• _Exercise description_
In this material, which lines include the string "BEEF"? Show them.

• _Source material_
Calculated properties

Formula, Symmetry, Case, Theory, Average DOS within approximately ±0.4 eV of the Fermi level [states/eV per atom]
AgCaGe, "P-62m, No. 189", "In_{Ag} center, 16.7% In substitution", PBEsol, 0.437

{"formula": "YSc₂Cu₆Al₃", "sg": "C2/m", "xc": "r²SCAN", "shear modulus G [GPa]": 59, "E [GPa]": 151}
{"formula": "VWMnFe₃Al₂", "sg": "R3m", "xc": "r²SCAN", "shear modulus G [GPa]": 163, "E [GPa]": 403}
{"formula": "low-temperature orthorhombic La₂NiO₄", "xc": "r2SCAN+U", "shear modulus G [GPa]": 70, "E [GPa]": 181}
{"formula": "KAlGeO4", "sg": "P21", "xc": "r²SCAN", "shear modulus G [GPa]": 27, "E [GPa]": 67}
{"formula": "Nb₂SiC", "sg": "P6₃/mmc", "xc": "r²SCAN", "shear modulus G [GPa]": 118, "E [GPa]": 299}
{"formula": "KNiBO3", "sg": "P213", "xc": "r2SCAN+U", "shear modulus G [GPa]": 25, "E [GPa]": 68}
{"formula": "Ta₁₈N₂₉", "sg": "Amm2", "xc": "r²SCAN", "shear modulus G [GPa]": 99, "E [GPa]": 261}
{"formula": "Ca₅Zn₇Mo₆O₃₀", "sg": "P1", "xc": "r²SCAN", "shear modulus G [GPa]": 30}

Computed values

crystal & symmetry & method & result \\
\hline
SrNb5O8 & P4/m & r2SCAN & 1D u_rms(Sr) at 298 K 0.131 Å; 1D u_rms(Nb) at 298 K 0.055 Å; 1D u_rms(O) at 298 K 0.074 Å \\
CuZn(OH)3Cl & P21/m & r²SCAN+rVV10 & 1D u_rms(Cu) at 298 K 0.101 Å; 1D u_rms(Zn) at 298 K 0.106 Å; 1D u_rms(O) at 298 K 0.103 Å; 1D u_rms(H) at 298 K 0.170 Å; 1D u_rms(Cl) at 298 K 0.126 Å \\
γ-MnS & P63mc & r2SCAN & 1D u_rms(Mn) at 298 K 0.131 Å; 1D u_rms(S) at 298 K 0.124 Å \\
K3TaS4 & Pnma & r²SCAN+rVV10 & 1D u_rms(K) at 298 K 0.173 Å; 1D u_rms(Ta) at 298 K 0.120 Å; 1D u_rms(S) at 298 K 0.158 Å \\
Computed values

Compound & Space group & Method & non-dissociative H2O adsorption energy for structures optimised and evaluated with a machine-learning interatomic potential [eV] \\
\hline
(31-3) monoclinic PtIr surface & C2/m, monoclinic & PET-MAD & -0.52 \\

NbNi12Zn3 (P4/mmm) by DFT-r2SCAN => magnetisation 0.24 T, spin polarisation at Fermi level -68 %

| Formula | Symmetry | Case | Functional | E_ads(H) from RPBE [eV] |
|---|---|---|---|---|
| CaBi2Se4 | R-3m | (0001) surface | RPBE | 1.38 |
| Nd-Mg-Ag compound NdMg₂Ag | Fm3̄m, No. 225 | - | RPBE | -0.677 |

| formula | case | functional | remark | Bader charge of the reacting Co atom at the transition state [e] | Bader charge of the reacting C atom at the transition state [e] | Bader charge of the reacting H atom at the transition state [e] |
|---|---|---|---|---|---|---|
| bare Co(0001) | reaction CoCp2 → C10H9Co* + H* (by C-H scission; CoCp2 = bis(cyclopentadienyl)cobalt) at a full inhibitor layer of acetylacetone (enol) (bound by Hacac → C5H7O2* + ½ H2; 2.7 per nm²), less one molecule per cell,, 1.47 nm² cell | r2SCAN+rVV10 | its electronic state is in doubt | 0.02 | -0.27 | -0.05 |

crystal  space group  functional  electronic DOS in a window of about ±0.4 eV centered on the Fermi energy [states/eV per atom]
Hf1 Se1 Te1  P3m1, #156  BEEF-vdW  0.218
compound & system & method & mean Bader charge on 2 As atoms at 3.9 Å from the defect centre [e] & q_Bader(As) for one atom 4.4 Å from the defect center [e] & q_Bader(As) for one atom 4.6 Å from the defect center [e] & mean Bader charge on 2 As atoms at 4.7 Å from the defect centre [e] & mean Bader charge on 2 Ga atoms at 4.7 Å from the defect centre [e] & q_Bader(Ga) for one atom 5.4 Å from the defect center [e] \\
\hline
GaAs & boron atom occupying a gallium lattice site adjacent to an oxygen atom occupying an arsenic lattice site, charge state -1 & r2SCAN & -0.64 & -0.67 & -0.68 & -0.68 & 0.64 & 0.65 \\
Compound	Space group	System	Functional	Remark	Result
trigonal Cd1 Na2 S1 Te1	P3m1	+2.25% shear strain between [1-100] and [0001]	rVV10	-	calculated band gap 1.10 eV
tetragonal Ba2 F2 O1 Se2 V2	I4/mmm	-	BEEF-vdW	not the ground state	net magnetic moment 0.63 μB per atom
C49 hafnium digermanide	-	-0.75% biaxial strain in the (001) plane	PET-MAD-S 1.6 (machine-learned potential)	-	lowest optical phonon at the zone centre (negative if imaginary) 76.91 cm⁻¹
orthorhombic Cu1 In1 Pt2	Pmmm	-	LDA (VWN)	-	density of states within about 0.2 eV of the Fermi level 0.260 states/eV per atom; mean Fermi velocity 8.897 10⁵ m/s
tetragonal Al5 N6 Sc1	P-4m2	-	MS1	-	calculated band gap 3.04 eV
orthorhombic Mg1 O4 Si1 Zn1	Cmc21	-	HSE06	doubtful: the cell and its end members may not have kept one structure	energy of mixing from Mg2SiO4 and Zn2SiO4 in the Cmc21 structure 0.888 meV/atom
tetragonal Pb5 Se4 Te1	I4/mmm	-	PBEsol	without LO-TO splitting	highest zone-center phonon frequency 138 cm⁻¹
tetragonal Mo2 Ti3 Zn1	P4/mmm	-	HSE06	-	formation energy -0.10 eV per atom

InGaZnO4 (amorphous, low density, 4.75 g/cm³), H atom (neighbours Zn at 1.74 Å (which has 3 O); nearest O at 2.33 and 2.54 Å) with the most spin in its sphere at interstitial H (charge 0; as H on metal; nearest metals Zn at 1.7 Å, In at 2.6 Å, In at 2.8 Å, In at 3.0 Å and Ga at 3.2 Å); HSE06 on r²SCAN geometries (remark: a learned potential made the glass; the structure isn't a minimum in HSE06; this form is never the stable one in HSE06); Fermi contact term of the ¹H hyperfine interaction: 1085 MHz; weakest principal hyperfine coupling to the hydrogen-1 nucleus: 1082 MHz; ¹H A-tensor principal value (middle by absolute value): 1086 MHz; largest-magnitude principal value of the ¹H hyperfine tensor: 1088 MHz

• _Response to this exercise_
Hf1 Se1 Te1  P3m1, #156  BEEF-vdW  0.218
tetragonal Ba2 F2 O1 Se2 V2	I4/mmm	-	BEEF-vdW	not the ground state	net magnetic moment 0.63 μB per atom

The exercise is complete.